#### [ACTION ITEM]
From the listing below, output only the lines starting at the line that has "SmSi₂Ga₂, 334, 20, 11.9, 29.1" and ending at the line that has "titanium iron osmium", exactly as they appear, ends included.

#### [DATA EXTRACTS]
Estimates, from a fitted model

Columns: ML-estimated Debye characteristic temperature [K]; ML-estimated volume per atom [Å³]; ML-estimated coefficient of thermal expansion [10⁻⁶/K]; ML-estimated thermal conductivity k [W/(m K)]
SmSi₂Ga₂, 334, 20, 11.9, 29.1
intermetallic Mg₅Ni₂, 389, 18.1, 18.9, 46.5
scandium titanium oxide Sc₆Ti₂O (#164), 392, 19.9, 11.3, 4.72
intermetallic EuOs₂In₂, 214, 21, 10.7, 12.9
intermetallic SrGa₁₂Pt₄, 230, 17.9, 13.2, 14.5
terbium holmium sulfide TbHoS, 256, 25, 11.6, 9.7
BaPPd, 240, 24, 13.9, 11.7
Mo₆SnNbTi₂Pr, 331, 17.8, 8.0, 11.5
intermetallic Pt₃Sn₂, 235, 18.6, 9.9, 22.7
titanium iron osmium boride Ti₂FeOs₅B₂, 415, 12.4, 7.0, 15.6
terbium platinum germanide Tb₂Pt₃Ge₅, 270, 18.2, 12.0, 8.4
intermetallic Zr₂Fe₀.₄₆Ni₀.₅₄, 232, 18.7, 11.7, 6.5
intermetallic Nb₅GaAl₂, 394, 17.0, 8.8, 14.9
La4AlAu3O12, 326, 14.1, 9.5, 2.11
vanadium lithium arsenide VLiAs, 353, 15.4, 17.1, 5.7
Ta0.162Pd0.648CoSb, 292, 17.0, 11.4, 8.9
LaCoP0.75As0.25O, 363, 16.6, 12.2, 5.9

#### [SOLUTION TO THIS TASK]
SmSi₂Ga₂, 334, 20, 11.9, 29.1
intermetallic Mg₅Ni₂, 389, 18.1, 18.9, 46.5
scandium titanium oxide Sc₆Ti₂O (#164), 392, 19.9, 11.3, 4.72
intermetallic EuOs₂In₂, 214, 21, 10.7, 12.9
intermetallic SrGa₁₂Pt₄, 230, 17.9, 13.2, 14.5
terbium holmium sulfide TbHoS, 256, 25, 11.6, 9.7
BaPPd, 240, 24, 13.9, 11.7
Mo₆SnNbTi₂Pr, 331, 17.8, 8.0, 11.5
intermetallic Pt₃Sn₂, 235, 18.6, 9.9, 22.7
titanium iron osmium boride Ti₂FeOs₅B₂, 415, 12.4, 7.0, 15.6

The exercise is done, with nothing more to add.